## Exercise description
Could you return only the lines that run from the line with "reflectance dip 459 nm" through the final line of the data, exactly as they stand?

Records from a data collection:
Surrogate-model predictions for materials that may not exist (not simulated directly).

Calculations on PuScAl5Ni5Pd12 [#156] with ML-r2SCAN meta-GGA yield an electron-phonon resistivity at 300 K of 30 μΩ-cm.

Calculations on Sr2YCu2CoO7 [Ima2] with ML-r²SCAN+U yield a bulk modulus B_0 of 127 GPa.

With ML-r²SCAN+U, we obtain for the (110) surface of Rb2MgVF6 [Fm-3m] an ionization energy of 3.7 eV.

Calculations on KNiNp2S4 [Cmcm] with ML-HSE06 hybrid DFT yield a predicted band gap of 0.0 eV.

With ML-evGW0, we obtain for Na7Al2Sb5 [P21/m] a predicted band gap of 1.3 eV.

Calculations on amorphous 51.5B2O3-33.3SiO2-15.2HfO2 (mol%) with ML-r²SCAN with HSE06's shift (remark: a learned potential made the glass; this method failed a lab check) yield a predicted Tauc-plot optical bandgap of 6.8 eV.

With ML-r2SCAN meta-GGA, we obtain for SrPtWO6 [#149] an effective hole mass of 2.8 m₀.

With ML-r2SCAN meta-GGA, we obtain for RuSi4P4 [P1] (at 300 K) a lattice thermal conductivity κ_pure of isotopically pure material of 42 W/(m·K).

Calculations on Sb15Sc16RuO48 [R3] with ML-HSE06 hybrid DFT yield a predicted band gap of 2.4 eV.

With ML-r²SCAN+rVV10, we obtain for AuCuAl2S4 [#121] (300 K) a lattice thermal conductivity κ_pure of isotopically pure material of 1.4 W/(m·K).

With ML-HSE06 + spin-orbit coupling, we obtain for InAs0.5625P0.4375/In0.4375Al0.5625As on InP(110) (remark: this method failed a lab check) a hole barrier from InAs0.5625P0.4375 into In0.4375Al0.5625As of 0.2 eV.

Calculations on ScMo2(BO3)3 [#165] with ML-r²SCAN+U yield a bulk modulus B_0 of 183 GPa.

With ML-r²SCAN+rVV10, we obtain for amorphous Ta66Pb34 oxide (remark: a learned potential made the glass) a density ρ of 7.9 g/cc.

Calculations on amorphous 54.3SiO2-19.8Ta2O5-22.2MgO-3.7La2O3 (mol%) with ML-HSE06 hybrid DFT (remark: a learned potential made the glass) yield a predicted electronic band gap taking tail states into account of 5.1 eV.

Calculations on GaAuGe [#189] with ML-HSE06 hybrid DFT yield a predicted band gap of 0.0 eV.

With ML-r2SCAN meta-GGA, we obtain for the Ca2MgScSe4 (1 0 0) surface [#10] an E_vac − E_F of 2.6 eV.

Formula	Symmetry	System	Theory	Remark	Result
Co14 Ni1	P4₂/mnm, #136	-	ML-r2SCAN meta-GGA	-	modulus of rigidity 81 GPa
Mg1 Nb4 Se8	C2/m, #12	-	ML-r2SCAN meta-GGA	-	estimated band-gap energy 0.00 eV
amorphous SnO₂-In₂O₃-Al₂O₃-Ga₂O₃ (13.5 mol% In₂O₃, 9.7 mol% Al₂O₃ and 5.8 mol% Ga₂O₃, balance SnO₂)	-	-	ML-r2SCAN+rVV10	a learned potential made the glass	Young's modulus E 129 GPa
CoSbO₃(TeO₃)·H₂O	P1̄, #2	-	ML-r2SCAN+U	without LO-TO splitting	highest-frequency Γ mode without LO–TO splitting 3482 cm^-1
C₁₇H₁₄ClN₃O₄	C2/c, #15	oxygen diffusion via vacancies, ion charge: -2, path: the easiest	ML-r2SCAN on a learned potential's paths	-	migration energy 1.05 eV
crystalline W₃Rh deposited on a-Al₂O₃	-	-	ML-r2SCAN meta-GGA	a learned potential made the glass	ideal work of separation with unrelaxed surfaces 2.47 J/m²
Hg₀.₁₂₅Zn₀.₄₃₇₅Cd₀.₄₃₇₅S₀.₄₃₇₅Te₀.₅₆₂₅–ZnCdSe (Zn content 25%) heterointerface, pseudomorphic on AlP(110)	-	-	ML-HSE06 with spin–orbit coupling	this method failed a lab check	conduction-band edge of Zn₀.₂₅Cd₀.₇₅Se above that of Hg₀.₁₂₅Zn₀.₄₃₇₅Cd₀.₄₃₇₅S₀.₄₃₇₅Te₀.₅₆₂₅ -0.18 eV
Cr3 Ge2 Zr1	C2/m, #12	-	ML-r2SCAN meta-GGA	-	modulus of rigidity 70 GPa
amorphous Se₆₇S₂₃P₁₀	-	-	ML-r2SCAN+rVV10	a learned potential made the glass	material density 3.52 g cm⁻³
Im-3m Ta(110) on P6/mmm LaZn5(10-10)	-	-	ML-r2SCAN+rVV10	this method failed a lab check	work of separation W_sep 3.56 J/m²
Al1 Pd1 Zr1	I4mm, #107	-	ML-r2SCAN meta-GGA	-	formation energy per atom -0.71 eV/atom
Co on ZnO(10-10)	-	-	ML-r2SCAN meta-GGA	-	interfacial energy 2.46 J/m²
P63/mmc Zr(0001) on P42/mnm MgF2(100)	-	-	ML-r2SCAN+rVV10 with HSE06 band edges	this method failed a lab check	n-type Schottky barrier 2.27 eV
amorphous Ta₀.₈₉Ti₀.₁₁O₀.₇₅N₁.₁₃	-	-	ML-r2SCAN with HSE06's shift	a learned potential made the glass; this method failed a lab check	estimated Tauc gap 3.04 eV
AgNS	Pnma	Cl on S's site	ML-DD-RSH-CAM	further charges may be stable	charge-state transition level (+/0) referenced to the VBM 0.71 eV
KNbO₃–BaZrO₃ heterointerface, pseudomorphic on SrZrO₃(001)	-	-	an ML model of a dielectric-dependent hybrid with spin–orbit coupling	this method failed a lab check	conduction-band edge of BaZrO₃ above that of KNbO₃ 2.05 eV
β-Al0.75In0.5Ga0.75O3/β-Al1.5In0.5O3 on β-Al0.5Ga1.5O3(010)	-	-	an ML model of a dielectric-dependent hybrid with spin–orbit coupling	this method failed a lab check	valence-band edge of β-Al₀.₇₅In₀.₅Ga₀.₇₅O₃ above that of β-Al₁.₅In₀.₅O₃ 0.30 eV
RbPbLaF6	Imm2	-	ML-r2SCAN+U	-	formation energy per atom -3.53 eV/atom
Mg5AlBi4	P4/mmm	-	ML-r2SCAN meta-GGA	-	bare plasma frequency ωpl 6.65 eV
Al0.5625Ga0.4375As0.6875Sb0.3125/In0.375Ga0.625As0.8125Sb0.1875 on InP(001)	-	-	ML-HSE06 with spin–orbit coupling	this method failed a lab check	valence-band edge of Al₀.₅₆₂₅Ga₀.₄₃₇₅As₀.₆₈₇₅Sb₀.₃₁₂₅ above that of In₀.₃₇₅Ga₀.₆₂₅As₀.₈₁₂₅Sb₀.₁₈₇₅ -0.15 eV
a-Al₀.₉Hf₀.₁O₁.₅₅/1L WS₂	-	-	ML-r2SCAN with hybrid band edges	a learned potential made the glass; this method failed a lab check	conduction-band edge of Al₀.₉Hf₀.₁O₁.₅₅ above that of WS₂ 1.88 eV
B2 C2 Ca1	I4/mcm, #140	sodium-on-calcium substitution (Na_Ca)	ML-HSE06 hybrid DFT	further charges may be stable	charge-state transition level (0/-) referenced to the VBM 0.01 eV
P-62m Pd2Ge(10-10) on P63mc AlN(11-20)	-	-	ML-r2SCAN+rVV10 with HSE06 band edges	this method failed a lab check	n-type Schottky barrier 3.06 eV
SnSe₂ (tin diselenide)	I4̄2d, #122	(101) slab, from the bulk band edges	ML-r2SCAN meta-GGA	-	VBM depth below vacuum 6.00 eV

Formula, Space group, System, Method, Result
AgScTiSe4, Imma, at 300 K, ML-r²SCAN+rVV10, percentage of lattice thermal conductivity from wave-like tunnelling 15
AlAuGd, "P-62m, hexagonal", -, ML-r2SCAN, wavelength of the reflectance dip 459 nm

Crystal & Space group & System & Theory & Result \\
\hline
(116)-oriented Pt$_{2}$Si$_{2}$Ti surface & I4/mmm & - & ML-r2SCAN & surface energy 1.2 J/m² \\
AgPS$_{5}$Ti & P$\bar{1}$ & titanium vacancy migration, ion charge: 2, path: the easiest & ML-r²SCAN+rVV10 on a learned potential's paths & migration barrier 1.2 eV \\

## Task result
AlAuGd, "P-62m, hexagonal", -, ML-r2SCAN, wavelength of the reflectance dip 459 nm

Crystal & Space group & System & Theory & Result \\
\hline
(116)-oriented Pt$_{2}$Si$_{2}$Ti surface & I4/mmm & - & ML-r2SCAN & surface energy 1.2 J/m² \\
AgPS$_{5}$Ti & P$\bar{1}$ & titanium vacancy migration, ion charge: 2, path: the easiest & ML-r²SCAN+rVV10 on a learned potential's paths & migration barrier 1.2 eV \\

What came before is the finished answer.